*Task to complete*.
Could you retype the entries exactly as they are?

(Stored data)
==============================

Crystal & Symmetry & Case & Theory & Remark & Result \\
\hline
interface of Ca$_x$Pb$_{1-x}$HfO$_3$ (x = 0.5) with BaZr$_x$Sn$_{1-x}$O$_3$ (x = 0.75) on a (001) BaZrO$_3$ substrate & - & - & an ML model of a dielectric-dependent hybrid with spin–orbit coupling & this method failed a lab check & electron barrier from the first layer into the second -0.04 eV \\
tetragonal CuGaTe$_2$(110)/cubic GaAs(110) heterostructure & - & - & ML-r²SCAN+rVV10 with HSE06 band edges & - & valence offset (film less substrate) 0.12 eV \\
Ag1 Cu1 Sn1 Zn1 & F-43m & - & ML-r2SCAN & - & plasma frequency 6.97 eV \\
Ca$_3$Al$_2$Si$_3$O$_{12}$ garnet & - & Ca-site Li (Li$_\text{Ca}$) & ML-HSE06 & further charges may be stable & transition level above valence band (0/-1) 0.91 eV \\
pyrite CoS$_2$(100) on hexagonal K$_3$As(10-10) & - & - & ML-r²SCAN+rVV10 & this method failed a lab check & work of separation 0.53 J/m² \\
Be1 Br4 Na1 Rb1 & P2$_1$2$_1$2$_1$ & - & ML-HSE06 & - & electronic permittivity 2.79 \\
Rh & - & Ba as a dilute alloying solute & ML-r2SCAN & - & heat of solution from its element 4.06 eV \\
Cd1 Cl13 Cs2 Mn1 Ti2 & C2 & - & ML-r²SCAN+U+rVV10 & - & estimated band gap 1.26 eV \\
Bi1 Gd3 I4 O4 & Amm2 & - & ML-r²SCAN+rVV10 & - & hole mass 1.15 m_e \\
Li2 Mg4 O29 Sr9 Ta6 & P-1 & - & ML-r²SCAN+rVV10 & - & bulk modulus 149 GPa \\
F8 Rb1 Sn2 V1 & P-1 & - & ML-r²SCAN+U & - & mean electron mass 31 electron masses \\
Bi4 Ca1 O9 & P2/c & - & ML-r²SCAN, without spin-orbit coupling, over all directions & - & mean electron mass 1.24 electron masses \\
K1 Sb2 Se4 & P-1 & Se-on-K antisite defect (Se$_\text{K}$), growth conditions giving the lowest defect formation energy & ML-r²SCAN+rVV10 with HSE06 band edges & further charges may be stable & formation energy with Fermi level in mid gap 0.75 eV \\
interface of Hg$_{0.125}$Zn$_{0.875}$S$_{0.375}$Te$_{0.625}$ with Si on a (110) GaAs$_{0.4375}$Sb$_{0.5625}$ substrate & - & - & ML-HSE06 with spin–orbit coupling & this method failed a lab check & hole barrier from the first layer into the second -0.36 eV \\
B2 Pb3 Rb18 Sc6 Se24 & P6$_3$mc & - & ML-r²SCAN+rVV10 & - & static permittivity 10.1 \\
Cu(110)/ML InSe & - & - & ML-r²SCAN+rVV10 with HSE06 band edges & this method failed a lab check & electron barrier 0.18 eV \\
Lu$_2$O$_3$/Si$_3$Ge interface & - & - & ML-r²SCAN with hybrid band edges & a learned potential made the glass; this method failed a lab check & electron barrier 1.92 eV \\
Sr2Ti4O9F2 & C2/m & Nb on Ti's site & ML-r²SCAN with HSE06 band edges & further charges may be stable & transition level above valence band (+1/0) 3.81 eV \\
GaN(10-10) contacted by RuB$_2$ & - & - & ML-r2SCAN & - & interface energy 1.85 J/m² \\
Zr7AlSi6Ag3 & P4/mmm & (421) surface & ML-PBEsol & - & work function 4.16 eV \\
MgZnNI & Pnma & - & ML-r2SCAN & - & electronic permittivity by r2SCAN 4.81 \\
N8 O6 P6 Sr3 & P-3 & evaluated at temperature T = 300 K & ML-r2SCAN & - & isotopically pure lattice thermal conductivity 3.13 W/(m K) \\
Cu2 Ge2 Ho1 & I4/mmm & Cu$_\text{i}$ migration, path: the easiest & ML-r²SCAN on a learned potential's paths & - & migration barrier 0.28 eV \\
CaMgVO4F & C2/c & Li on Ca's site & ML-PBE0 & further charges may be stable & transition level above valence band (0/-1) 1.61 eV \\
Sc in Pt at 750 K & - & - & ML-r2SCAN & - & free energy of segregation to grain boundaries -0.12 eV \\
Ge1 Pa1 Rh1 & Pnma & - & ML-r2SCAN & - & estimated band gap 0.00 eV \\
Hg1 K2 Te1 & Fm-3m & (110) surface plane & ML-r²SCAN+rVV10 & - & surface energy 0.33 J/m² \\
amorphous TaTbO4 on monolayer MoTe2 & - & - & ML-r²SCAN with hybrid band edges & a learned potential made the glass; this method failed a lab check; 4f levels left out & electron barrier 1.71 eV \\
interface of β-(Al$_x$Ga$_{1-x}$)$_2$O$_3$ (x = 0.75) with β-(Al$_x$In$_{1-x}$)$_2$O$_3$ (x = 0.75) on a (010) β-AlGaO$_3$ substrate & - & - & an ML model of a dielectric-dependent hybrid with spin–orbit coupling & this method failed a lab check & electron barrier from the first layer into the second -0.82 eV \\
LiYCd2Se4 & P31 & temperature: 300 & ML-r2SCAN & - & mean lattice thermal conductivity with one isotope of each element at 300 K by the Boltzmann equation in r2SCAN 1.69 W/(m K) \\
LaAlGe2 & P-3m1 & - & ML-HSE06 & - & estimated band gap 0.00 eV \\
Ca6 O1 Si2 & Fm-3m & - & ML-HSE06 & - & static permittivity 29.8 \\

==============================

*Written answer*.
Crystal & Symmetry & Case & Theory & Remark & Result \\
\hline
interface of Ca$_x$Pb$_{1-x}$HfO$_3$ (x = 0.5) with BaZr$_x$Sn$_{1-x}$O$_3$ (x = 0.75) on a (001) BaZrO$_3$ substrate & - & - & an ML model of a dielectric-dependent hybrid with spin–orbit coupling & this method failed a lab check & electron barrier from the first layer into the second -0.04 eV \\
tetragonal CuGaTe$_2$(110)/cubic GaAs(110) heterostructure & - & - & ML-r²SCAN+rVV10 with HSE06 band edges & - & valence offset (film less substrate) 0.12 eV \\
Ag1 Cu1 Sn1 Zn1 & F-43m & - & ML-r2SCAN & - & plasma frequency 6.97 eV \\
Ca$_3$Al$_2$Si$_3$O$_{12}$ garnet & - & Ca-site Li (Li$_\text{Ca}$) & ML-HSE06 & further charges may be stable & transition level above valence band (0/-1) 0.91 eV \\
pyrite CoS$_2$(100) on hexagonal K$_3$As(10-10) & - & - & ML-r²SCAN+rVV10 & this method failed a lab check & work of separation 0.53 J/m² \\
Be1 Br4 Na1 Rb1 & P2$_1$2$_1$2$_1$ & - & ML-HSE06 & - & electronic permittivity 2.79 \\
Rh & - & Ba as a dilute alloying solute & ML-r2SCAN & - & heat of solution from its element 4.06 eV \\
Cd1 Cl13 Cs2 Mn1 Ti2 & C2 & - & ML-r²SCAN+U+rVV10 & - & estimated band gap 1.26 eV \\
Bi1 Gd3 I4 O4 & Amm2 & - & ML-r²SCAN+rVV10 & - & hole mass 1.15 m_e \\
Li2 Mg4 O29 Sr9 Ta6 & P-1 & - & ML-r²SCAN+rVV10 & - & bulk modulus 149 GPa \\
F8 Rb1 Sn2 V1 & P-1 & - & ML-r²SCAN+U & - & mean electron mass 31 electron masses \\
Bi4 Ca1 O9 & P2/c & - & ML-r²SCAN, without spin-orbit coupling, over all directions & - & mean electron mass 1.24 electron masses \\
K1 Sb2 Se4 & P-1 & Se-on-K antisite defect (Se$_\text{K}$), growth conditions giving the lowest defect formation energy & ML-r²SCAN+rVV10 with HSE06 band edges & further charges may be stable & formation energy with Fermi level in mid gap 0.75 eV \\
interface of Hg$_{0.125}$Zn$_{0.875}$S$_{0.375}$Te$_{0.625}$ with Si on a (110) GaAs$_{0.4375}$Sb$_{0.5625}$ substrate & - & - & ML-HSE06 with spin–orbit coupling & this method failed a lab check & hole barrier from the first layer into the second -0.36 eV \\
B2 Pb3 Rb18 Sc6 Se24 & P6$_3$mc & - & ML-r²SCAN+rVV10 & - & static permittivity 10.1 \\
Cu(110)/ML InSe & - & - & ML-r²SCAN+rVV10 with HSE06 band edges & this method failed a lab check & electron barrier 0.18 eV \\
Lu$_2$O$_3$/Si$_3$Ge interface & - & - & ML-r²SCAN with hybrid band edges & a learned potential made the glass; this method failed a lab check & electron barrier 1.92 eV \\
Sr2Ti4O9F2 & C2/m & Nb on Ti's site & ML-r²SCAN with HSE06 band edges & further charges may be stable & transition level above valence band (+1/0) 3.81 eV \\
GaN(10-10) contacted by RuB$_2$ & - & - & ML-r2SCAN & - & interface energy 1.85 J/m² \\
Zr7AlSi6Ag3 & P4/mmm & (421) surface & ML-PBEsol & - & work function 4.16 eV \\
MgZnNI & Pnma & - & ML-r2SCAN & - & electronic permittivity by r2SCAN 4.81 \\
N8 O6 P6 Sr3 & P-3 & evaluated at temperature T = 300 K & ML-r2SCAN & - & isotopically pure lattice thermal conductivity 3.13 W/(m K) \\
Cu2 Ge2 Ho1 & I4/mmm & Cu$_\text{i}$ migration, path: the easiest & ML-r²SCAN on a learned potential's paths & - & migration barrier 0.28 eV \\
CaMgVO4F & C2/c & Li on Ca's site & ML-PBE0 & further charges may be stable & transition level above valence band (0/-1) 1.61 eV \\
Sc in Pt at 750 K & - & - & ML-r2SCAN & - & free energy of segregation to grain boundaries -0.12 eV \\
Ge1 Pa1 Rh1 & Pnma & - & ML-r2SCAN & - & estimated band gap 0.00 eV \\
Hg1 K2 Te1 & Fm-3m & (110) surface plane & ML-r²SCAN+rVV10 & - & surface energy 0.33 J/m² \\
amorphous TaTbO4 on monolayer MoTe2 & - & - & ML-r²SCAN with hybrid band edges & a learned potential made the glass; this method failed a lab check; 4f levels left out & electron barrier 1.71 eV \\
interface of β-(Al$_x$Ga$_{1-x}$)$_2$O$_3$ (x = 0.75) with β-(Al$_x$In$_{1-x}$)$_2$O$_3$ (x = 0.75) on a (010) β-AlGaO$_3$ substrate & - & - & an ML model of a dielectric-dependent hybrid with spin–orbit coupling & this method failed a lab check & electron barrier from the first layer into the second -0.82 eV \\
LiYCd2Se4 & P31 & temperature: 300 & ML-r2SCAN & - & mean lattice thermal conductivity with one isotope of each element at 300 K by the Boltzmann equation in r2SCAN 1.69 W/(m K) \\
LaAlGe2 & P-3m1 & - & ML-HSE06 & - & estimated band gap 0.00 eV \\
Ca6 O1 Si2 & Fm-3m & - & ML-HSE06 & - & static permittivity 29.8 \\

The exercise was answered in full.